About this exercise —
Extract precisely the lines of the entries below, from the first line through the line containing "Si 25.582 9.181 -0.001".

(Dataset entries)
Relaxed structures from a DFT study of Au on Si's site at the Frank partial of interstitial type in Si (Fd-3m)

They can include metastable forms and reference structures, such as a clean host or a free molecule. Learned potentials proposed many of the starting structures, and made any amorphous part.

The defect in the dipole's cell (AuSi623, net moment 1 μB), relaxed in r2SCAN:
624
Lattice="20.0514 -20.3168 -0.0005 20.2121 20.3168 -0.0013 0 0 15.3992" pbc="T T T"
Si 25.358 -12.394 0.019
Si 18.652 -9.757 0.019
Si 14.12 -9.158 0.008
Si 20.901 -9.009 0.037
Si 14.138 -6.768 0.044
Si 25.569 6.787 0.033
Si 18.798 9.018 0.035
Si 25.582 9.181 -0.001
Si 21.047 9.768 0.015
Si 14.332 12.397 0.019
Si 25.374 -10.05 0.052
Si 27.66 -9.523 0.093
Si 27.658 -7.141 0.104
Si 20.93 -6.657 0.072
Si 29.92 -6.55 0.107
Si 23.211 -5.97 0.088
Si 16.374 -5.896 0.065
Si 29.953 -4.148 0.132
Si 23.265 -3.592 0.121
Si 16.389 -3.517 0.113
Si 25.561 -2.898 0.136
Si 11.801 -2.812 0.12
Si 18.669 -2.738 0.119
Si 21.048 2.748 0.115
Si 27.925 2.838 0.099
Si 23.328 3.527 0.101
Si 16.455 3.601 0.132
Si 23.336 5.909 0.056
Si 16.497 5.977 0.093
Si 9.776 6.558 0.127
Si 18.776 6.667 0.072
Si 12.041 7.139 0.112
Si 12.037 9.521 0.093
Si 14.321 10.053 0.054
Si 25.635 -0.478 0.215
Si 18.724 -0.366 0.18
Si 21.005 0.375 0.173
Si 14.167 2.892 0.162
Si 9.756 4.161 0.174
Si 27.943 0.334 0.315
Si 14.177 0.472 0.275
Si 11.914 -0.296 0.426
Si 8.291 -1.339 1.476
Si 31.509 1.424 1.526
Si 6.003 -1.136 1.603
Si 33.729 -1.113 1.718
Si 5.946 1.125 1.662
Si 33.755 1.157 1.691
Si 3.835 1.955 1.747
Si 37.787 1.98 1.742
Si 22.069 18.35 1.74
Si 19.725 -19.146 1.759
Si 17.554 -15.994 1.847
Si 6.382 -4.766 1.843
Si 8.501 -3.634 1.842
Si 35.834 -1.955 1.771
Si 22.124 16.008 1.839
Si 19.918 19.158 1.761
Si 24.114 -16.062 1.875
Si 19.75 -15.204 1.862
Si 26.441 -13.253 1.943
Si 13.096 -13.18 1.88
Si 19.753 -12.872 1.902
Si 15.275 -12.215 1.896
Si 21.989 -12.144 1.921
Si 15.282 -9.861 1.93
Si 10.81 -9.568 1.896
Si 17.509 -9.01 1.948
Si 10.858 -7.189 1.891
Si 33.335 -4.754 1.916
Si 35.628 -4.256 1.88
Si 31.224 3.698 1.868
Si 6.359 4.738 1.9
Si 33.322 4.818 1.856
Si 28.843 7.222 1.888
Si 22.196 9.029 1.942
Si 28.888 9.6 1.893
Si 24.424 9.889 1.921
Si 17.702 12.153 1.919
Si 24.429 12.246 1.887
Si 19.936 12.881 1.898
Si 26.612 13.226 1.867
Si 19.931 15.213 1.858
Si 28.74 -10.443 2.022
Si 22.014 -9.808 1.959
Si 24.29 -9.181 1.979
Si 30.999 -7.492 2.02
Si 24.316 -6.817 2.01
Si 17.527 -6.65 1.986
Si 26.598 -6.199 2.031
Si 12.98 -6.029 1.972
Si 19.791 -5.877 2
Si 12.97 -3.593 2.035
Si 19.828 -3.514 2.037
Si 22.12 -2.786 2.047
Si 15.232 -2.736 2.045
Si 24.492 2.747 2.027
Si 19.891 3.527 2.036
Si 26.747 3.614 2.013
Si 19.92 5.891 1.998
Si 26.728 6.052 1.962
Si 13.108 6.204 2.04
Si 22.183 6.666 1.978
Si 15.389 6.823 2.015
Si 8.694 7.494 2.037
Si 15.409 9.187 1.981
Si 17.684 9.817 1.957
Si 10.955 10.444 2.019
Si 13.255 13.244 1.954
Si 26.651 -3.791 2.058
Si 28.93 -3.135 2.096
Si 22.175 -0.41 2.088
Si 24.463 0.347 2.114
Si 17.58 0.42 2.112
Si 17.602 2.796 2.058
Si 10.791 3.154 2.134
Si 13.071 3.797 2.077
Si 15.31 -0.341 2.17
Si 28.888 -0.692 2.373
Si 10.872 0.716 2.427
Si 8.817 -0.069 3.339
Si 30.91 0.124 3.343
Si 5.022 -1.925 3.55
Si 32.546 -1.569 3.645
Si 7.141 1.594 3.585
Si 34.705 1.953 3.62
Si 20.744 -18.343 3.691
Si 2.864 -1.159 3.656
Si 36.836 -1.144 3.692
Si 2.831 1.155 3.671
Si 36.842 1.172 3.69
Si 18.921 18.349 3.699
Si 20.826 -16.001 3.784
Si 23.044 -15.264 3.803
Si 16.472 -15.219 3.782
Si 16.437 -12.898 3.818
Si 23.078 -12.95 3.843
Si 18.649 -12.094 3.832
Si 11.958 -10.223 3.823
Si 9.707 -6.537 3.806
Si 5.177 -4.215 3.759
Si 9.726 -4.147 3.791
Si 32.259 -3.863 3.824
Si 7.441 3.879 3.822
Si 29.972 4.19 3.793
Si 34.519 4.245 3.771
Si 29.987 6.574 3.808
Si 32.125 7.731 3.804
Si 25.581 9.183 3.849
Si 27.74 10.256 3.817
Si 21.049 12.11 3.827
Si 27.783 12.62 3.798
Si 23.261 12.92 3.808
Si 16.615 12.952 3.846
Si 23.221 15.242 3.769
Si 16.645 15.266 3.808
Si 18.86 16.007 3.783
Si 25.358 -12.393 3.868
Si 25.375 -10.048 3.902
Si 18.655 -9.754 3.87
Si 27.661 -9.52 3.943
Si 14.12 -9.159 3.857
Si 20.903 -9.007 3.887
Si 14.138 -6.768 3.893
Si 20.93 -6.656 3.922
Si 23.209 -5.968 3.937
Si 16.374 -5.896 3.914
Si 23.327 3.526 3.946
Si 23.335 5.909 3.904
Si 16.497 5.977 3.943
Si 18.776 6.667 3.92
Si 25.567 6.79 3.882
Si 18.798 9.018 3.885
Si 12.037 9.522 3.941
Si 21.047 9.769 3.864
Si 14.324 10.046 3.909
Si 14.338 12.387 3.876
Si 27.66 -7.136 3.954
Si 29.924 -6.552 3.96
Si 29.944 -4.152 3.996
Si 23.26 -3.592 3.97
Si 16.39 -3.516 3.962
Si 25.548 -2.883 3.989
Si 11.8 -2.812 3.97
Si 18.671 -2.737 3.966
Si 18.731 -0.366 4.022
Si 21.015 0.375 4.008
Si 21.048 2.748 3.961
Si 27.91 2.838 3.951
Si 14.167 2.892 4.01
Si 16.455 3.601 3.98
Si 9.755 4.16 4.024
Si 9.776 6.557 3.977
Si 12.04 7.139 3.961
Si 25.55 -0.46 4.09
Si 14.177 0.471 4.122
Si 27.811 0.316 4.217
Si 11.914 -0.297 4.274
Si 8.286 -1.339 5.326
Si 31.398 1.367 5.333
Si 5.996 -1.136 5.456
Si 5.937 1.125 5.516
Si 33.683 1.16 5.497
Si 19.758 -19.148 5.628
Si 35.843 -1.946 5.62
Si 33.739 -1.103 5.573
Si 3.824 1.953 5.604
Si 37.832 1.983 5.62
Si 22.077 18.347 5.596
Si 19.929 19.157 5.622
Si 24.112 -16.064 5.726
Si 17.563 -15.991 5.701
Si 19.756 -15.201 5.716
Si 13.084 -13.198 5.726
Si 15.267 -12.226 5.745
Si 10.81 -9.568 5.746
Si 10.857 -7.189 5.741
Si 6.381 -4.765 5.694
Si 35.626 -4.248 5.728
Si 8.5 -3.634 5.692
Si 31.194 3.664 5.693
Si 33.311 4.793 5.701
Si 28.838 7.226 5.738
Si 28.886 9.603 5.743
Si 24.428 12.248 5.738
Si 26.61 13.227 5.718
Si 19.934 15.212 5.713
Si 22.128 16.006 5.691
Si 26.44 -13.253 5.793
Si 19.757 -12.87 5.754
Si 21.991 -12.143 5.772
Si 15.277 -9.869 5.779
Si 22.013 -9.808 5.809
Si 24.289 -9.182 5.829
Si 17.505 -9.015 5.797
Si 17.523 -6.654 5.835
Si 12.98 -6.029 5.822
Si 19.786 -5.881 5.85
Si 33.331 -4.733 5.75
Si 6.358 4.737 5.75
Si 19.919 5.891 5.848
Si 26.721 6.052 5.811
Si 22.181 6.666 5.826
Si 22.195 9.029 5.791
Si 15.411 9.182 5.834
Si 17.686 9.814 5.809
Si 24.422 9.891 5.771
Si 17.705 12.15 5.773
Si 19.939 12.88 5.75
Si 13.253 13.257 5.795
Si 28.741 -10.443 5.871
Si 31.001 -7.494 5.873
Si 24.312 -6.818 5.86
Si 26.593 -6.201 5.88
Si 26.631 -3.793 5.908
Si 12.97 -3.593 5.884
Si 19.821 -3.517 5.887
Si 22.11 -2.787 5.897
Si 15.233 -2.736 5.894
Si 22.138 -0.411 5.948
Si 24.477 2.749 5.88
Si 17.601 2.796 5.906
Si 19.89 3.526 5.883
Si 26.735 3.614 5.864
Si 13.072 3.796 5.926
Si 13.109 6.203 5.889
Si 15.39 6.82 5.867
Si 8.694 7.494 5.886
Si 10.956 10.442 5.869
Si 28.909 -3.147 5.953
Si 15.312 -0.341 6.017
Si 17.581 0.42 5.956
Si 24.404 0.351 5.985
Si 10.792 3.153 5.983
Si 28.826 -0.705 6.223
Si 10.875 0.715 6.275
Si 8.821 -0.07 7.186
Si 30.859 0.086 7.177
Si 5.019 -1.926 7.406
Si 7.147 1.595 7.431
Si 34.652 1.947 7.444
Si 32.525 -1.578 7.48
Si 2.86 -1.16 7.517
Si 36.83 -1.142 7.548
Si 2.83 1.154 7.538
Si 36.802 1.173 7.523
Si 20.743 -18.345 7.568
Si 20.826 -16.002 7.638
Si 16.466 -15.226 7.631
Si 5.177 -4.215 7.611
Si 9.727 -4.147 7.64
Si 29.965 4.178 7.634
Si 34.509 4.24 7.62
Si 27.783 12.62 7.648
Si 23.221 15.242 7.623
Si 18.856 16.01 7.633
Si 18.916 18.353 7.555
Si 23.044 -15.265 7.654
Si 23.077 -12.951 7.694
Si 16.432 -12.904 7.667
Si 25.357 -12.395 7.719
Si 18.644 -12.098 7.682
Si 11.957 -10.228 7.672
Si 18.651 -9.757 7.719
Si 14.118 -9.162 7.707
Si 20.899 -9.01 7.736
Si 14.137 -6.77 7.743
Si 9.707 -6.537 7.655
Si 32.25 -3.872 7.67
Si 7.442 3.88 7.671
Si 29.987 6.568 7.651
Si 25.563 6.791 7.732
Si 32.124 7.725 7.652
Si 18.799 9.017 7.737
Si 25.579 9.183 7.699
Si 21.047 9.767 7.715
Si 27.738 10.256 7.667
Si 21.049 12.109 7.679
Si 14.335 12.397 7.721
Si 23.261 12.92 7.66
Si 16.614 12.956 7.695
Si 16.64 15.271 7.656
Si 25.373 -10.051 7.752
Si 27.659 -9.524 7.792
Si 27.655 -7.141 7.802
Si 20.925 -6.659 7.772
Si 29.919 -6.56 7.81
Si 23.204 -5.972 7.787
Si 16.372 -5.898 7.764
Si 29.936 -4.162 7.845
Si 23.248 -3.596 7.821
Si 16.387 -3.518 7.812
Si 25.533 -2.888 7.84
Si 11.802 -2.812 7.819
Si 18.666 -2.739 7.817
Si 21.04 2.748 7.813
Si 27.896 2.831 7.799
Si 23.317 3.53 7.798
Si 16.457 3.599 7.831
Si 23.33 5.911 7.756
Si 16.498 5.974 7.793
Si 9.777 6.557 7.826
Si 18.777 6.665 7.772
Si 12.042 7.137 7.81
Si 12.039 9.518 7.79
Si 14.323 10.052 7.755
Si 25.519 -0.465 7.939
Si 18.714 -0.367 7.876
Si 20.988 0.376 7.865
Si 14.169 2.892 7.86
Si 9.756 4.16 7.873
Si 14.181 0.471 7.972
Si 11.918 -0.296 8.123
Si 27.776 0.307 8.065
Si 31.377 1.37 9.149
Si 8.293 -1.339 9.175
Si 6.005 -1.136 9.305
Si 33.657 1.16 9.342
Si 33.704 -1.103 9.423
Si 5.952 1.125 9.365
Si 19.705 -19.147 9.486
Si 6.383 -4.766 9.544
Si 8.502 -3.634 9.542
Si 35.815 -1.941 9.471
Si 3.843 1.954 9.453
Si 37.76 1.974 9.483
Si 31.186 3.663 9.535
Si 22.123 16.008 9.542
Si 22.061 18.35 9.453
Si 19.907 19.158 9.485
Si 24.115 -16.062 9.576
Si 17.55 -15.998 9.554
Si 19.747 -15.207 9.566
Si 26.441 -13.254 9.642
Si 13.081 -13.203 9.576
Si 19.749 -12.876 9.604
Si 15.264 -12.229 9.595
Si 21.985 -12.148 9.622
Si 15.274 -9.872 9.629
Si 10.809 -9.57 9.594
Si 17.503 -9.018 9.647
Si 10.857 -7.191 9.59
Si 33.325 -4.732 9.6
Si 35.619 -4.246 9.577
Si 6.36 4.737 9.6
Si 33.305 4.787 9.553
Si 28.837 7.219 9.584
Si 22.196 9.028 9.643
Si 28.886 9.599 9.591
Si 24.423 9.889 9.622
Si 17.701 12.153 9.624
Si 24.429 12.246 9.588
Si 19.936 12.882 9.601
Si 26.612 13.226 9.568
Si 13.25 13.256 9.644
Si 19.93 15.214 9.563
Si 28.74 -10.446 9.72
Si 22.009 -9.813 9.658
Si 24.284 -9.187 9.678
Si 31.001 -7.506 9.717
Si 24.307 -6.824 9.709
Si 17.521 -6.656 9.685
Si 26.587 -6.209 9.729
Si 12.98 -6.03 9.671
Si 19.783 -5.884 9.7
Si 12.97 -3.594 9.734
Si 19.816 -3.52 9.738
Si 22.103 -2.791 9.749
Si 15.232 -2.736 9.745
Si 24.468 2.746 9.729
Si 19.89 3.526 9.738
Si 26.725 3.612 9.713
Si 19.919 5.89 9.7
Si 26.718 6.05 9.659
Si 13.109 6.203 9.739
Si 22.182 6.666 9.68
Si 15.39 6.821 9.714
Si 8.694 7.492 9.735
Si 15.41 9.184 9.68
Si 17.684 9.817 9.659
Si 10.957 10.435 9.716
Si 26.623 -3.803 9.754
Si 28.898 -3.158 9.796
Si 22.121 -0.414 9.797
Si 24.38 0.348 9.833
Si 17.58 0.419 9.814
Si 17.601 2.795 9.759
Si 10.792 3.153 9.833
Si 13.072 3.796 9.776
Si 15.31 -0.341 9.871
Si 28.803 -0.713 10.044
Si 10.878 0.715 10.125
Si 8.825 -0.071 11.037
Si 30.818 0.107 10.998
Si 5.026 -1.927 11.252
Si 32.48 -1.569 11.336
Si 7.153 1.594 11.284
Si 34.541 1.915 11.349
Si 20.748 -18.345 11.397
Si 2.869 -1.159 11.36
Si 36.778 -1.146 11.416
Si 2.835 1.154 11.374
Si 36.722 1.169 11.399
Si 18.878 18.356 11.414
Si 20.825 -16.003 11.486
Si 23.043 -15.265 11.503
Si 16.452 -15.237 11.482
Si 23.076 -12.952 11.543
Si 16.422 -12.912 11.518
Si 18.637 -12.104 11.532
Si 11.957 -10.226 11.521
Si 9.708 -6.538 11.505
Si 5.177 -4.216 11.46
Si 9.728 -4.147 11.49
Si 32.241 -3.871 11.518
Si 7.444 3.88 11.521
Si 29.956 4.177 11.476
Si 34.491 4.22 11.477
Si 29.988 6.569 11.5
Si 32.123 7.727 11.502
Si 25.581 9.181 11.549
Si 27.741 10.252 11.517
Si 21.049 12.109 11.528
Si 27.785 12.617 11.497
Si 23.261 12.92 11.509
Si 16.609 12.96 11.546
Si 23.221 15.241 11.471
Si 16.634 15.276 11.508
Si 18.85 16.011 11.483
Si 25.355 -12.397 11.568
Si 25.371 -10.055 11.601
Si 18.647 -9.763 11.569
Si 27.656 -9.529 11.641
Si 14.119 -9.161 11.557
Si 20.896 -9.015 11.586
Si 14.137 -6.77 11.593
Si 20.922 -6.664 11.621
Si 23.2 -5.979 11.637
Si 16.373 -5.897 11.615
Si 27.889 2.826 11.643
Si 23.334 5.909 11.608
Si 16.497 5.976 11.643
Si 18.776 6.666 11.622
Si 25.567 6.789 11.584
Si 18.799 9.017 11.586
Si 12.038 9.52 11.642
Si 21.047 9.768 11.565
Si 14.322 10.05 11.602
Si 14.333 12.392 11.569
Si 27.652 -7.149 11.65
Si 29.919 -6.579 11.651
Si 29.933 -4.19 11.676
Si 23.244 -3.604 11.67
Si 16.388 -3.518 11.663
Si 25.529 -2.903 11.689
Si 11.801 -2.812 11.669
Si 18.668 -2.739 11.669
Si 18.722 -0.367 11.733
Si 21.002 0.375 11.728
Si 21.045 2.748 11.667
Si 14.168 2.892 11.711
Si 23.324 3.527 11.655
Si 16.456 3.601 11.682
Si 9.757 4.161 11.723
Si 9.777 6.558 11.676
Si 12.042 7.138 11.661
Si 25.495 -0.483 11.772
Si 14.179 0.471 11.824
Si 27.732 0.296 11.871
Si 11.916 -0.296 11.975
Si 8.293 -1.34 13.025
Si 31.154 1.344 13.038
Si 6.005 -1.137 13.153
Si 5.948 1.125 13.212
Si 33.472 1.144 13.249
Si 19.729 -19.148 13.314
Si 35.733 -1.925 13.339
Si 33.587 -1.121 13.33
Si 3.837 1.954 13.298
Si 37.792 1.975 13.301
Si 22.071 18.347 13.292
Si 19.921 19.157 13.317
Si 24.114 -16.063 13.425
Si 17.552 -15.999 13.399
Si 19.748 -15.206 13.414
Si 13.076 -13.199 13.428
Si 15.26 -12.228 13.445
Si 10.811 -9.57 13.445
Si 10.858 -7.191 13.44
Si 6.383 -4.766 13.393
Si 33.322 -4.742 13.445
Si 35.61 -4.239 13.427
Si 8.502 -3.635 13.392
Si 31.164 3.665 13.387
Si 6.359 4.737 13.45
Si 33.291 4.789 13.399
Si 28.846 7.217 13.439
Si 28.889 9.596 13.441
Si 24.429 12.246 13.437
Si 19.936 12.882 13.449
Si 26.612 13.225 13.417
Si 19.929 15.214 13.41
Si 22.124 16.006 13.39
Si 26.441 -13.254 13.492
Si 19.75 -12.875 13.452
Si 21.985 -12.149 13.47
Si 15.275 -9.87 13.479
Si 22.008 -9.814 13.508
Si 24.283 -9.19 13.528
Si 17.503 -9.016 13.497
Si 17.523 -6.654 13.536
Si 12.98 -6.029 13.521
Si 19.92 5.891 13.549
Si 26.728 6.049 13.51
Si 22.182 6.666 13.529
Si 22.196 9.029 13.492
Si 15.409 9.186 13.531
Si 17.684 9.816 13.507
Si 24.423 9.889 13.472
Si 17.702 12.152 13.47
Si 13.246 13.251 13.489
Si 28.739 -10.445 13.571
Si 30.996 -7.5 13.573
Si 24.306 -6.829 13.558
Si 26.585 -6.22 13.579
Si 19.787 -5.881 13.551
Si 26.629 -3.82 13.601
Si 12.97 -3.593 13.584
Si 19.823 -3.517 13.589
Si 28.905 -3.18 13.608
Si 22.113 -2.789 13.602
Si 15.232 -2.736 13.595
Si 24.487 2.744 13.583
Si 17.601 2.796 13.609
Si 19.89 3.526 13.588
Si 26.744 3.612 13.569
Si 13.072 3.797 13.627
Si 13.108 6.204 13.59
Si 15.389 6.823 13.565
Si 8.694 7.492 13.585
Si 10.954 10.439 13.569
Si 28.849 -0.755 13.73
Si 22.152 -0.412 13.659
Si 15.31 -0.341 13.721
Si 24.429 0.344 13.7
Si 17.579 0.42 13.665
Si 10.792 3.154 13.683
Si 10.876 0.716 13.975
Si 8.822 -0.07 14.887
Si 5.024 -1.926 15.1
Au 30.652 0.135 15.056
Si 7.149 1.595 15.131
Si 34.603 1.939 15.124
Si 20.746 -18.344 15.241
Si 2.867 -1.159 15.206
Si 36.805 -1.143 15.234
Si 2.833 1.154 15.222
Si 36.766 1.173 15.203
Si 18.898 18.354 15.241
Si 20.826 -16.002 15.333
Si 16.456 -15.228 15.327
Si 5.177 -4.215 15.308
Si 9.727 -4.147 15.34
Si 32.409 -1.594 15.28
Si 34.497 4.235 15.316
Si 27.785 12.617 15.347
Si 23.221 15.242 15.32
Si 16.635 15.271 15.35
Si 18.851 16.011 15.33
Si 23.044 -15.264 15.352
Si 23.077 -12.95 15.392
Si 16.429 -12.905 15.365
Si 18.642 -12.098 15.38
Si 11.959 -10.223 15.372
Si 9.708 -6.538 15.355
Si 32.284 -3.893 15.387
Si 7.442 3.88 15.371
Si 29.986 4.18 15.356
Si 29.998 6.568 15.359
Si 32.126 7.732 15.357
Si 27.742 10.253 15.366
Si 21.049 12.109 15.376
Si 23.261 12.92 15.358
Si 16.61 12.957 15.39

Output of the exercise —
Relaxed structures from a DFT study of Au on Si's site at the Frank partial of interstitial type in Si (Fd-3m)

They can include metastable forms and reference structures, such as a clean host or a free molecule. Learned potentials proposed many of the starting structures, and made any amorphous part.

The defect in the dipole's cell (AuSi623, net moment 1 μB), relaxed in r2SCAN:
624
Lattice="20.0514 -20.3168 -0.0005 20.2121 20.3168 -0.0013 0 0 15.3992" pbc="T T T"
Si 25.358 -12.394 0.019
Si 18.652 -9.757 0.019
Si 14.12 -9.158 0.008
Si 20.901 -9.009 0.037
Si 14.138 -6.768 0.044
Si 25.569 6.787 0.033
Si 18.798 9.018 0.035
Si 25.582 9.181 -0.001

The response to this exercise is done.